▶ _What to work on_: Of the entries below, return exactly those lines that fall between the one containing "Ho 2.039 1.177 9.409" and the one containing "Relaxed surfaces of CsBO2 (Pnma)", the two end lines included.

[Saved data entries]
Relaxed surfaces of Ho2GeBr2 (R-3m)

Miller indices refer to the conventional cell with roughly a = 4.1 Å, c = 32.5 Å. A slab's termination, or an adsorbate's site, needn't be the most stable one. Unless it was free, the lattice is the bulk crystal's, which may come from another functional.

A (0001) slab (4 Br, 2 Ge and 4 Ho atoms), relaxed in r2SCAN+rVV10:
10
Lattice="4.0786 0 0 -2.0393 3.5321 0 0 0 31.692" pbc="T T F"
Br 0 0 7.661
Ho 2.039 1.177 9.409
Ge 0 2.355 10.98
Ho 0 0 12.549
Br 2.039 1.177 14.294
Br 0 2.355 17.398
Ho 0 0 19.143
Ge 2.039 1.177 20.712
Ho 0 2.355 22.283
Br 0 0 24.031

Relaxed surfaces of CsBO2 (Pnma)

Miller indices refer to the conventional cell with roughly a = 4.4 Å, b = 4.2 Å, c = 15.5 Å. A slab's termination, or an adsorbate's site, needn't be the most stable one. Unless it was free, the lattice is the bulk crystal's, which may come from another functional.

A (001) slab with H2O added as an adsorbate (B8Cs8H2O17), relaxed in r2SCAN+rVV10 with the first 20 atoms held:
35
Lattice="4.2802 4.4609 0 -4.2802 4.4609 0 0 0 28.7548" pbc="T T F"
Cs 1.07 1.15 6.933
Cs 1.07 5.611 6.933
O -1.07 3.197 7.395
O -1.07 7.658 7.395
B -1.07 3.551 8.663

▶ _Output for this task_:
Ho 2.039 1.177 9.409
Ge 0 2.355 10.98
Ho 0 0 12.549
Br 2.039 1.177 14.294
Br 0 2.355 17.398
Ho 0 0 19.143
Ge 2.039 1.177 20.712
Ho 0 2.355 22.283
Br 0 0 24.031

Relaxed surfaces of CsBO2 (Pnma)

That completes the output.